- What you need to do:
Starting at the line containing "PET-OMat-S (machine-learned potential) predicts that a" and ending at the line containing "PET-OMat-S (machine-learned potential) predicts that Co4MgCaS8", print every line of the material below exactly, both ends included, and stop there.

★ ★ ★

Computed values

Crystal	Space group	Case	experiment	Functional	Result
Mg12Ni23VO36	Amm2	-	-	r2SCAN+U	theoretical density 5.68 g/cc; formation energy ΔEcp relative to the most competing phases 19 meV per atom
cubic V₃WNi₂N	Fd3̄m	-	-	r²SCAN	theoretical density 9.54 g/cc; formation energy ΔEcp relative to the most competing phases 72 meV per atom; atomisation energy per atom 5.65 eV atom⁻¹; DOS at the Fermi level 0.41 per eV per atom
trigonal ordered Ba₂PtHf₀.₅Ti₀.₅O₆	P3̄m1	-	-	r2SCAN+rVV10	theoretical density 8.22 g/cc; formation energy ΔEcp relative to the most competing phases -7 meV per atom; atomisation energy per atom 6.04 eV atom⁻¹
RbCuO	I4/mmm	-	-	r²SCAN	theoretical density 4.19 g/cc; formation energy ΔEcp relative to the most competing phases -56 meV per atom; atomisation energy per atom 3.55 eV atom⁻¹
trigonal Sr₂Mg₇As₆	P3̄1m	-	-	r²SCAN	theoretical density 3.68 g/cc; formation energy ΔEcp relative to the most competing phases 37 meV per atom; atomisation energy per atom 3.19 eV atom⁻¹
orthorhombic Zr₃NiSb₇	Pnma	-	-	r²SCAN	theoretical density 7.82 g/cc; formation energy ΔEcp relative to the most competing phases 14 meV per atom; atomisation energy per atom 4.15 eV atom⁻¹; DOS at the Fermi level 0.27 per eV per atom
rhombohedral Cd₇Te₆S	R3m	-	-	r2SCAN+rVV10	theoretical density 5.67 g/cc; atomisation energy per atom 2.49 eV atom⁻¹
LaY3Hf3N8	Cmc21	-	-	r²SCAN	theoretical density 8.43 g/cc; formation energy ΔEcp relative to the most competing phases 21 meV per atom; atomisation energy per atom 6.81 eV atom⁻¹
KTlBa5Nb8O26	C2/m	-	-	r²SCAN	theoretical density 5.41 g/cc; formation energy ΔEcp relative to the most competing phases 47 meV per atom; atomisation energy per atom 6.35 eV atom⁻¹
kyawthuite (bismuth antimonate)	-	-	-	r²SCAN	theoretical density 8.31 g/cc; formation energy ΔEcp relative to the most competing phases -73 meV per atom; atomisation energy per atom 4.21 eV atom⁻¹
monoclinic Ba₁₁Sb₄Te₅	Cc	-	-	r2SCAN+rVV10	theoretical density 5.20 g/cc; formation energy ΔEcp relative to the most competing phases 59 meV per atom
trigonal Sn₂(BF₄)F₃	P3m1	no spin	-	r2SCAN+rVV10	theoretical density 3.78 g/cc; atomisation energy per atom 4.65 eV atom⁻¹
orthorhombic Pd₂Se	Pnma	-	-	r²SCAN	theoretical density 9.70 g/cc; formation energy ΔEcp relative to the most competing phases 103 meV per atom; atomisation energy per atom 3.75 eV atom⁻¹; DOS at the Fermi level 0.56 per eV per atom
orthorhombic NbRuSi₂	Pnma	-	-	r²SCAN	theoretical density 7.27 g/cc; formation energy ΔEcp relative to the most competing phases 17 meV per atom; atomisation energy per atom 6.17 eV atom⁻¹; DOS at the Fermi level 0.30 per eV per atom
orthorhombic potassium metasilicate (K₂SiO₃)	Cmce	-	K2SiO3 (orthorhombic): density = 2.417 g/cm³	r²SCAN	theoretical density 2.72 g/cc; formation energy ΔEcp relative to the most competing phases -30 meV per atom; atomisation energy per atom 5.02 eV atom⁻¹
monoclinic trititanium pentoxide (Ti₃O₅)	C2/m	-	density = 4.24 g/cm³ (monoclinic, X-ray density)	r²SCAN	theoretical density 4.28 g/cc; formation energy ΔEcp relative to the most competing phases 4 meV per atom; DOS at the Fermi level 0.25 per eV per atom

| Formula | Symmetry | Case | Functional | Work function [eV] |
|---|---|---|---|---|
| hexagonal diamond Sn | P63/mmc | (0001) surface, 15.2 Å film, hydrogen-capped | revPBE+D3(BJ) | 4.2 |
| Sn3H | - | free-standing 2D crystal, outermost H replaced by Cl | PBEsol | 6.1 |
| ordered W0.5Mo0.5Ge0.5Si1.5 | Amm2, orthorhombic | (010) facet, 6.9 Å thick layer | PBE | 4.3 |
| AuNiSn | - | (001)-cut slab, thickness of about 12 Å, with substitution of the outermost Sn by Sb | r2SCAN+rVV10 | 4.8 |
| CoAuSi4 | R-3m, rhombohedral | (11-20) facet, 3.9 Å thick layer | PBE | 4.7 |
| WS2 | - | vanadium-on-tungsten substitution in a sheet, x_V = 25% | LDA | 6.0 |
| Hf2ZrCN2 | P-3m1, trigonal | (10-10) facet, 8.4 Å thick layer | PBE | 3.8 |
| CrB-type VB | - | (001) facet, 4.5 Å thick layer | PBEsol | 4.2 |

{"formula": "MgPd2Zn", "sg": "I4/mmm", "case": "neutral N interstitial, 32-atom cell, from the pure elements", "xc": "hybrid DFT (HSE06)", "remark": "doubtful: it includes the strain energy of another functional's geometry", "ΔEf [eV]": 2.30}
{"formula": "Hf3TaS7Se", "sg": "P3m1", "case": "Cl_S defect (site 4 of 7), 1 of 28 replaced", "xc": "r²SCAN+D3(BJ)", "substitution energy E_sub [eV]": -0.70}
{"formula": "Hf2TiIrO8", "case": "thin (010)-oriented layer, ~10 Å thick ({110} of the parent tetragonal lattice)", "xc": "hybrid DFT (HSE06)", "magnetic moment per atom [μB/atom]": 0.08}
{"formula": "YRhPt2", "sg": "P4/mmm", "case": "Y_i (q = 0) defect, supercell size: 32 atoms, reference: pure elements", "xc": "hybrid DFT (HSE06)", "remark": "doubtful: it includes the strain energy of another functional's geometry", "ΔEf [eV]": 1.64}
{"formula": "Si3Ge2Sn(010)", "sg": "Cm", "case": "6.0 Å slab, dangling bonds saturated with H", "xc": "DFT (PBEsol)", "ionization potential [eV]": 4.66}
{"formula": "Ba4Sr2AlGaO2", "sg": "I4/mmm", "xc": "hybrid DFT (HSE06)", "atomic volume [Å^3/atom]": 30.9}
{"formula": "B20 PtAl", "case": "Fe_Pt defect, 1 of 16 replaced", "xc": "BEEF-vdW", "density of states N(E) averaged over approximately EF ± 0.4 eV [states/eV per atom]": 0.311, "DOS spin polarization near EF [%]": -23.64, "net μ_spin per cell [μ_B]": 2.036, "largest local spin magnetic moment μ_spin [μ_B]": 1.780}
{"formula": "Ca3AuIn3Si2", "sg": "P-62m", "xc": "optB86b-vdW", "density of states N(E) averaged over approximately EF ± 0.4 eV [states/eV per atom]": 0.242}
{"formula": "Y2TeSe(11-20)", "sg": "P63/mmc", "case": "d_slab = 8.2 Å", "xc": "hybrid DFT (HSE06)", "remark": "doubtful: it includes the strain energy of another functional's geometry", "γ_surf [J/m2]": 0.89}
{"formula": "MgCd7Te8", "sg": "Fmm2", "case": "As_Te defect (site 1 of 4), 1 of 24 replaced", "xc": "DFT (PBEsol)", "substitution energy E_sub [eV]": 1.43}
{"formula": "Ti2CSb", "sg": "R-3m", "xc": "DFT (r2SCAN)", "a [angstrom]": 3.234, "unit-cell parameter c [angstrom]": 20.13}
{"formula": "La4Ir2Rh(110)", "sg": "C2/m", "case": "d_slab = 12.2 Å", "xc": "DFT (PBEsol)", "WF [eV]": 2.70}
{"formula": "Mg3Cd2HgS6", "sg": "Cm", "case": "neutral Mg vacancy (site 2 of 3), 36-atom cell, from the pure elements", "xc": "DFT (r2SCAN)", "ΔEf [eV]": 6.30}
{"formula": "Ba3CaF8", "sg": "I4/mmm", "case": "Ca_Ba (q = 0) defect (site 1 of 2), supercell size: 24 atoms, reference: pure elements", "xc": "DFT (PBEsol)", "remark": "doubtful: it relaxed to a cell whose proportions differ from the given one's by over 8%", "ΔEf [eV]": 0.26}
{"formula": "Cu2HgSiS4", "sg": "Pmn21", "case": "Sb substituting for Hg, 1 in 4", "xc": "DFT (PBEsol)", "net μ_spin per cell [μ_B]": 0.926, "largest local spin magnetic moment μ_spin [μ_B]": 0.239}
{"formula": "Ba3Ti2MnO9", "sg": "P-3m1", "case": "V_Ba (q = 0) defect (site 1 of 2), 45-atom simulation cell", "xc": "vdW-DF2", "remark": "doubtful", "net μ_spin per cell [μ_B]": 7.001}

DFT results

a-In–Ga–Zn–O with cation ratio In:Ga:Zn = 2:1:3, Zn atom (bonded to 5 O at 1.97 to 2.23 Å), defect-free, melt-quenched sample 2 by HSE06 on r2SCAN geometries (remark: such values missed their lab check; a learned potential made the glass) → ⁶⁷Zn NQCC (C_Q) 14.3 MHz
[TaO(C3H2O4)(OH)2(H2O)]⁻ anion in water, distorted octahedral, singlet, ligand bound by 2 carboxyl O; ligand, in any protonation state: malonate by B3LYP-D4/C-PCM with no outer waters → oxygen–hydrogen bond length for the most positive hydrogen 0.971 Å, zero-point energy 279.6 kJ mol⁻¹, co-ordination number of the tantalum centre 6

DFT results

[HSE06] YInSTe (space group R3m): computed band gap = 1.48 eV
Computed values

Co1 Fe5 Ga2 (No. 55) was studied in r2SCAN+DMFT at 600 K with a fixed double counting, paramagnetic, where its Eg (DMFT, paramagnetic) equals 0.0 eV, its largest equal-time local moment along one axis in DMFT equals 2.36 Bohr magnetons and its largest dynamically screened local magnetic moment along a single axis in the paramagnetic phase (DMFT) equals 1.85 Bohr magnetons.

Calculated properties

optPBE-vdW gives tetragonal MgAu<sub>2</sub>Se<sub>4</sub> (I4<sub>1</sub>/a) a formation energy per atom of -0.39 eV per atom.
SCAN+rVV10 gives TaHfW4Mo2 (P-4m2) (remark: doubtful: it includes the strain energy of another functional's geometry) a formation energy per atom of -0.07 eV per atom.
optB88-vdW gives orthorhombic MgSiPAs (I2<sub>1</sub>2<sub>1</sub>2<sub>1</sub>) (remark: doubtful: it includes the strain energy of another functional's geometry) a formation energy per atom of -0.41 eV per atom.
DFT (PBEsol) predicts that Ti3Ge (Pm-3m) has a formation energy per atom of -0.45 eV per atom.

DFT (PBEsol) gives ordered Mg0.2Zn0.8S (100) (I-4, #82) (8.6 Å thick) an ionization potential of 6.03 eV.
PBE+D3(BJ) predicts that Nb3SeS5 (Cm, #8) has a formation energy of -1.12 eV/atom.
DFT (PBE) predicts that a neutral H interstitial in WMoN2 (P63/mmc) (32-atom cell) has a largest shift of a host atom of 0.094 Å.
DFT (PBEsol) predicts that a 2D form of ordered Sn0.75Ge0.25Te0.25S0.75Se has a formation energy of -0.26 eV/atom.
DFT-LDA predicts that a neutral vacant F site (Va_F) in α-calcium fluoride (Ca-rich limit, 24-atom supercell) (remark: doubtful: it includes the strain energy of another functional's geometry) has a formation energy of 0.80 eV.
DFT (PBE) gives a (111) surface slab of cadmium fluoride (t ≈ 10 Å, outermost F atoms replaced with H) an electron affinity of 3.39 eV.
revPBE+D3 predicts that ordered AlAs0.5Sb0.5 (Cm, #8) has a volume of 26.3 Å³/atom.
SevenNet-0 (machine-learned potential) predicts that GeSiN2O (Cm) has a volume of 13.1 Å³/atom.
SevenNet-l3i5 (machine-learned potential) predicts that half-Heusler MnNiSb (110) (8.3 Å thick) has a surface energy of 1.21 J/m2.
HSE06@PBE gives YTlS2 (11-20) (R-3m, #166) (4.0 Å thick) an electron affinity of 2.66 eV.
PET-OMat-S (machine-learned potential) predicts that a neutral vacant Se site (Va_Se) (site 4 of 4) in a sheet of GeSb2Se4 (relative to the pure elements, supercell of 28 atoms) (remark: doubtful: it includes the strain energy of another functional's geometry) has a formation energy of 1.34 eV.
PET-OMat-S (machine-learned potential) predicts that Co4MgCaS8 (F-43m, #216) has a volume of 17.7 Å³/atom.
LAK gives a neutral vacant O site (Va_O) in t-hafnium oxide (Hf-rich limit, 24-atom supercell) (remark: doubtful: it includes the strain energy of another functional's geometry) a formation energy of 0.84 eV.
DFT (PBEsol) predicts that ordered Mg0.25Cd0.75O (Amm2, #38) has a volume of 15.1 Å³/atom.
DFT (PBE) gives WNbSi4 (010) (P2_1/m, #11) (4.6 Å thick) a work function of 4.41 eV.
vdW-DF-C09 predicts that a Sb atom occupying a Pb lattice site (Sb_Pb) (site 1 of 3) in Pb3GeSi3C5 (P3m1, #156) (substituted fraction x = 1/9) has a calculated gap between filled and empty levels of 0.000 eV.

DFT-r2SCAN gives Co₂Pd₆Cu intermetallic (#69) a Bader partial charge averaged over Co sites of 0.54 e, a Bader partial charge averaged over Pd sites of -0.22 e and a Bader partial charge averaged over Cu sites of 0.24 e.

DFT-r2SCAN gives Hf₆C₄P (#63) a Bader partial charge averaged over Hf sites of 1.77 e, a Bader partial charge averaged over C sites of -2.18 e and a Bader partial charge averaged over P sites of -1.88 e.

r2SCAN+rVV10 predicts that C₁₄H₁₈O₁₂S₂Zn (#2) has a Bader partial charge averaged over Zn sites of 1.45 e, a Bader partial charge averaged over H sites of 0.40 e, a Bader partial charge averaged over C sites of 0.20 e, a Bader partial charge averaged over O sites of -1.28 e and a Bader partial charge averaged over S sites of 2.02 e.

DFT-r2SCAN predicts that the magnesium gallium germanide Mg₄GaGe₃ (#25) has a Bader partial charge averaged over Mg sites of 1.58 e, a Bader partial charge averaged over Ga sites of -1.37 e and a Bader partial charge averaged over Ge sites of -1.65 e.

r2SCAN+rVV10 gives B2 neptunium monotelluride a Bader partial charge averaged over Np sites of 1.17 e and a Bader partial charge averaged over Te sites of -1.17 e.

r2SCAN+rVV10 gives the potassium plutonium zirconium selenide K₃Pu₂ZrSe₆ (#12) a Bader partial charge averaged over K sites of 0.79 e, a Bader partial charge averaged over Pu sites of 1.64 e, a Bader partial charge averaged over Zr sites of 1.98 e and a Bader partial charge averaged over Se sites of -1.27 e.

r2SCAN+rVV10 predicts that the potassium cerium indium selenide K₃Ce₃InSe₈ (#166) has a Bader partial charge averaged over K sites of 0.81 e, a Bader partial charge averaged over Ce sites of 1.86 e, a Bader partial charge averaged over In sites of 1.26 e and a Bader partial charge averaged over Se sites of -1.16 e.

DFT-r2SCAN predicts that La₄RuIr₂ intermetallic (#12) has a Bader partial charge averaged over La sites of 1.19 e, a Bader partial charge averaged over Ru sites of -1.41 e and a Bader partial charge averaged over Ir sites of -1.67 e.

DFT-r2SCAN predicts that LaIr₂Zn₉ intermetallic (#141) has a Bader partial charge averaged over La sites of 1.52 e, a Bader partial charge averaged over Ir sites of -1.25 e and a Bader partial charge averaged over Zn sites of 0.11 e.

r2SCAN+rVV10 predicts that the palladium rhenium oxide PdRe₂O₈ (#147) has a Bader partial charge averaged over Pd sites of 1.31 e, a Bader partial charge averaged over Re sites of 2.93 e and a Bader partial charge averaged over O sites of -0.90 e.

DFT-r2SCAN predicts that La₅Rh₂In₂ intermetallic (#64) has a Bader partial charge averaged over La sites of 1.16 e, a Bader partial charge averaged over Rh sites of -1.65 e and a Bader partial charge averaged over In sites of -1.25 e.

r2SCAN+rVV10 gives the potassium cerium selenide KCeSe₄ (#125) a Bader partial charge averaged over K sites of 0.81 e, a Bader partial charge averaged over Ce sites of 1.78 e and a Bader partial charge averaged over Se sites of -0.65 e.

DFT-r2SCAN predicts that the strontium iron nickel phosphide SrFeNiP₂ (#119) has a Bader partial charge averaged over Sr sites of 1.43 e, a Bader partial charge averaged over Fe sites of 0.49 e, a Bader partial charge averaged over Ni sites of 0.05 e and a Bader partial charge averaged over P sites of -0.99 e.

DFT-r2SCAN gives trinickel aluminide (#59) a Bader partial charge averaged over Ni sites of -0.67 e and a Bader partial charge averaged over Al sites of 2.02 e.

r2SCAN+rVV10 predicts that the rubidium lead neptunium selenide Rb₃PbNp₃Se₈ (#166) has a Bader partial charge averaged over Rb sites of 0.81 e, a Bader partial charge averaged over Pb sites of 0.92 e, a Bader partial charge averaged over Np sites of 1.88 e and a Bader partial charge averaged over Se sites of -1.12 e.

r2SCAN+rVV10 predicts that BaPo (Fm-3m) has a Bader partial charge averaged over Ba sites of 1.38 e and a Bader partial charge averaged over Po sites of -1.38 e.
SrHfZnCd3Sb4 in Pm
functional: DFT (PBEsol)
E_form: -0.2 eV atom⁻¹

CrTaO4 in I41md
functional: DFT (PBEsol)
E_form: -2.5 eV atom⁻¹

★ ★ ★

- Answer section:
PET-OMat-S (machine-learned potential) predicts that a neutral vacant Se site (Va_Se) (site 4 of 4) in a sheet of GeSb2Se4 (relative to the pure elements, supercell of 28 atoms) (remark: doubtful: it includes the strain energy of another functional's geometry) has a formation energy of 1.34 eV.
PET-OMat-S (machine-learned potential) predicts that Co4MgCaS8 (F-43m, #216) has a volume of 17.7 Å³/atom.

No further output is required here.